§ **Work instructions**: Below is a block of records. Copy every line in it that contains the word "atom".
*** Opening of Excerpted records ***
compound  space group  expt.  functional  heat of formation [eV per atom]
SnBaS₂  P2₁/c, #14  -  HSE06+D3  -1.4
skippenite (Bi₂TeSe₂)  -  formation enthalpy = -128 kJ/mol  r2SCAN+rVV10  -0.3
PuNaO₃  Pnma, #62  -  DFT-r2SCAN  -2.7
Sn₇MoMg₈Sb₁₆  P4̄, #81  -  r2SCAN+rVV10  -0.1
Ti₄Au₂N₃  R3̄m, #166  -  DFT-r2SCAN  -1.4
Hf₂Sc₆C₇  Fm3̄m, #225  -  DFT-r2SCAN  -0.6
Li4NH  I41/a  -  DFT-r2SCAN  -0.5
Sn₂HgLaP₂  P3̄m1, #164  -  DFT-r2SCAN  -0.5
AuLaO₂  R3̄m, #166  -  DFT-r2SCAN  -2.4
Bi₂BaO₄  C2/c, #15  -  r2SCAN+U  -1.9
In₂Zr₂Si₃Te  Pmmm, #47  -  r2SCAN+rVV10  -0.6
Th₁₆CoNi₁₄CuN₃₂  I4/m, #87  -  DFT-r2SCAN  -1.1
KBaSrLaTi4O12  Pmm2  -  DFT-HSE06  -3.2
Pb17BiTi6O36  Cm  -  r2SCAN+rVV10  -1.8
Al₂InAs₃  Cmc2₁, #36  -  DFT-r2SCAN  -0.5
ZrGd₂O₅  Cmcm, #63  -  r2SCAN+rVV10  -3.8
Al₁₂Ru₄Y₃  P6₃/mmc, #194  -  DFT-r2SCAN  -0.7
NiAs-type aluminium arsenide  -  AlAs (F-43m): formation enthalpy = -0.585 eV/atom  DFT-r2SCAN  -0.3
V₃CoMg₄P₁₆O₄₈  P1̄, #2  -  r2SCAN+U  -2.5
Y₂Cu₂O₃HSeS  P3̄m1, #164  -  r2SCAN+D4  -2.1
PdNbTa₆Se  P4/nmm, #129  -  rev-vdW-DF2  -0.3
Mg5TeSe3S  P3m1  -  DFT-r2SCAN  -1.4
GeSi₁₁C₁₂  P3m1, #156  -  r2SCAN+rVV10  -0.3
TaTbC₂  R3̄m, #166  -  DFT-r2SCAN  -0.6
*** Close of Excerpted records ***
§ **Output below**:
compound  space group  expt.  functional  heat of formation [eV per atom]
NiAs-type aluminium arsenide  -  AlAs (F-43m): formation enthalpy = -0.585 eV/atom  DFT-r2SCAN  -0.3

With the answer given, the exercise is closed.